HOW TO COMPLETE THIS TASK
Check each line below for "from" and give the count of those that have it, nothing else.

**********

Learned estimates of DFT results for known or invented materials (not first-principles results):

## cubic barium disulfide (BaS₂) in Pa3̄
ML-r²SCAN results
electronic contribution to the dielectric constant: 4.2

## triclinic CsSe₃S₃ in P1̄
ML-r2SCAN and r2SCAN+rVV10 results
electronic contribution to the dielectric constant: 5.4

## tetragonal Na₄Rb₆I₃Br₃Cl₄ in I4/mmm
ML-r²SCAN results
ε_elec from r2SCAN: 2.5

## Cs2LiCl6 in I41/amd
ML-r²SCAN results
ε_elec from r2SCAN: 3.4

## orthorhombic Na₂Se·5H₂O in Cmcm
ML-HSE06 results
electronic contribution to the dielectric constant: 2.5

## Rb2KAlO3 in F23
ML-r²SCAN results
electronic contribution to the dielectric constant: 2.7

## monoclinic LaBa₂SbO₆ in Pm
ML-HSE06 results
electronic contribution to the dielectric constant: 3.8

## tetragonal NbO₅V in P4/n
ML-HSE06 results
electronic contribution to the dielectric constant: 4.7

## orthorhombic Hf₄Sc₂O₁₁ in Amm2
ML-r²SCAN results
electronic contribution to the dielectric constant: 4.7

## BAsO4 in P3121
ML-HSE06 results
electronic contribution to the dielectric constant: 2.9

## Ba2Ta2O7 in P-3m1
ML-HSE06 results
electronic contribution to the dielectric constant: 4.0

## rhombohedral K₂SiI₆O₁₈ in R3̄
ML-r²SCAN results
electronic contribution to the dielectric constant: 3.8

## NdTmO2Te in I4mm
ML-r²SCAN results
electronic contribution to the dielectric constant: 6.4

## DySbTe3 in R3m
ML-r²SCAN results
ε_elec from r2SCAN: 16

## triclinic Rb₂Ni(H₂P₂O₇)₂·2H₂O in P1̄
ML-r2SCAN and HSE06 results
electronic contribution to the dielectric constant: 2.3

## monoclinic Sr₃BN₃ in Pm
ML-r²SCAN results
electronic contribution to the dielectric constant: 4.8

**********

EXERCISE OUTPUT
3